*INSTRUCTIONS TO FOLLOW:* Every entry needs to be duplicated exactly.

[[ DATA SECTION, beginning ]]

We ran r2SCAN on orthorhombic NiPtSi₂ (space group #26) and found that its net magnetization is 0.0 μ_B/atom.
When tetragonal LaNbSi (space group #129) is calculated with r2SCAN, the net magnetization is 0.0 μ_B/atom.
When sillenite Bi₁₂CoO₂₀ is calculated with r2SCAN (remark: the magnetic order is undecided), the net magnetization is 0.2 μ_B/atom.
When triclinic Mg₁₆PoS₈Se₁₅Zn₈ (space group #1) is calculated with r2SCANh, the net magnetization is 0.0 μ_B/atom.
When chalcopyrite CuGaTe2 (space group I-42d) is calculated with r2SCANh, the net magnetization is 0.0 μ_B/atom.
We ran r2SCAN on orthorhombic Al₉Er₂Pd₃ (space group #63) (remark: 4f moments left out) and found that its net magnetization is 0.0 μ_B/atom.
When La2PSe (space group R-3m) is calculated with r2SCAN+rVV10, the net magnetization is 0.0 μ_B/atom.
We ran r2SCAN+D4 on orthorhombic Hg(NO₃)I (mercury(II) iodide nitrate) (space group #62) and found that its net magnetization is 0.0 μ_B/atom.
We ran r2SCAN on tetragonal C₂CoSc (space group #129) and found that its net magnetization is 0.0 μ_B/atom.
We ran r2SCAN+rVV10 on rhombohedral NpO₂F₂ (neptunyl(VI) fluoride) (space group #166) (remark: the magnetic order is undecided) and found that its net magnetization is 0.0 μ_B/atom.
We ran r2SCAN on tetragonal Fe₂Si₂U (space group #139) and found that its net magnetization is 0.4 μ_B/atom.
We ran r2SCAN on hexagonal Au₂NdSn (space group #194) (remark: 4f moments left out) and found that its net magnetization is 0.0 μ_B/atom.
We ran r2SCAN on TlAg7Cr8Zr8S32 (space group Fmm2) and found that its net magnetization is 0.0 μ_B/atom.
When monoclinic S₄Sc₄Se (space group #12) is calculated with r2SCAN, the net magnetization is 0.0 μ_B/atom.
When LaPr17Dy6O36 (space group P1) is calculated with r2SCAN (remark: 4f moments left out), the net magnetization is 0.0 μ_B/atom.
When tetragonal B₂BaCo₂ (space group #139) is calculated with r2SCAN, the net magnetization is 0.0 μ_B/atom.
We ran r2SCAN on trigonal Cu₂PtSc₃ (space group #164) and found that its net magnetization is 0.0 μ_B/atom.
When trigonal AlCu₂Ni₃ (space group #164) is calculated with PBEsol, the net magnetization is 0.0 μ_B/atom.
When CaLa2CoO6 (space group R-3) is calculated with r2SCAN (remark: the magnetic order is undecided), the net magnetization is 0.1 μ_B/atom.
When tetragonal Rh₈Ti (space group #139) is calculated with r2SCAN, the net magnetization is 0.0 μ_B/atom.
We ran r2SCAN on Nd4Ni3Ga (space group Pmm2) (remark: 4f moments left out) and found that its net magnetization is 0.0 μ_B/atom.
We ran r2SCAN+rVV10 on rhombohedral Ba₂CuPt (space group #160) and found that its net magnetization is 0.0 μ_B/atom.
We ran r2SCAN on tetragonal NaNi₄Zn₈ (space group #139) and found that its net magnetization is 0.0 μ_B/atom.
When monoclinic CdNi₂₄O₇₂Sr₂₃ (space group #8) is calculated with r2SCAN+U, the net magnetization is 0.0 μ_B/atom.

[[ DATA SECTION, end ]]

*EXERCISE SOLUTION:*
We ran r2SCAN on orthorhombic NiPtSi₂ (space group #26) and found that its net magnetization is 0.0 μ_B/atom.
When tetragonal LaNbSi (space group #129) is calculated with r2SCAN, the net magnetization is 0.0 μ_B/atom.
When sillenite Bi₁₂CoO₂₀ is calculated with r2SCAN (remark: the magnetic order is undecided), the net magnetization is 0.2 μ_B/atom.
When triclinic Mg₁₆PoS₈Se₁₅Zn₈ (space group #1) is calculated with r2SCANh, the net magnetization is 0.0 μ_B/atom.
When chalcopyrite CuGaTe2 (space group I-42d) is calculated with r2SCANh, the net magnetization is 0.0 μ_B/atom.
We ran r2SCAN on orthorhombic Al₉Er₂Pd₃ (space group #63) (remark: 4f moments left out) and found that its net magnetization is 0.0 μ_B/atom.
When La2PSe (space group R-3m) is calculated with r2SCAN+rVV10, the net magnetization is 0.0 μ_B/atom.
We ran r2SCAN+D4 on orthorhombic Hg(NO₃)I (mercury(II) iodide nitrate) (space group #62) and found that its net magnetization is 0.0 μ_B/atom.
We ran r2SCAN on tetragonal C₂CoSc (space group #129) and found that its net magnetization is 0.0 μ_B/atom.
We ran r2SCAN+rVV10 on rhombohedral NpO₂F₂ (neptunyl(VI) fluoride) (space group #166) (remark: the magnetic order is undecided) and found that its net magnetization is 0.0 μ_B/atom.
We ran r2SCAN on tetragonal Fe₂Si₂U (space group #139) and found that its net magnetization is 0.4 μ_B/atom.
We ran r2SCAN on hexagonal Au₂NdSn (space group #194) (remark: 4f moments left out) and found that its net magnetization is 0.0 μ_B/atom.
We ran r2SCAN on TlAg7Cr8Zr8S32 (space group Fmm2) and found that its net magnetization is 0.0 μ_B/atom.
When monoclinic S₄Sc₄Se (space group #12) is calculated with r2SCAN, the net magnetization is 0.0 μ_B/atom.
When LaPr17Dy6O36 (space group P1) is calculated with r2SCAN (remark: 4f moments left out), the net magnetization is 0.0 μ_B/atom.
When tetragonal B₂BaCo₂ (space group #139) is calculated with r2SCAN, the net magnetization is 0.0 μ_B/atom.
We ran r2SCAN on trigonal Cu₂PtSc₃ (space group #164) and found that its net magnetization is 0.0 μ_B/atom.
When trigonal AlCu₂Ni₃ (space group #164) is calculated with PBEsol, the net magnetization is 0.0 μ_B/atom.
When CaLa2CoO6 (space group R-3) is calculated with r2SCAN (remark: the magnetic order is undecided), the net magnetization is 0.1 μ_B/atom.
When tetragonal Rh₈Ti (space group #139) is calculated with r2SCAN, the net magnetization is 0.0 μ_B/atom.
We ran r2SCAN on Nd4Ni3Ga (space group Pmm2) (remark: 4f moments left out) and found that its net magnetization is 0.0 μ_B/atom.
We ran r2SCAN+rVV10 on rhombohedral Ba₂CuPt (space group #160) and found that its net magnetization is 0.0 μ_B/atom.
We ran r2SCAN on tetragonal NaNi₄Zn₈ (space group #139) and found that its net magnetization is 0.0 μ_B/atom.
When monoclinic CdNi₂₄O₇₂Sr₂₃ (space group #8) is calculated with r2SCAN+U, the net magnetization is 0.0 μ_B/atom.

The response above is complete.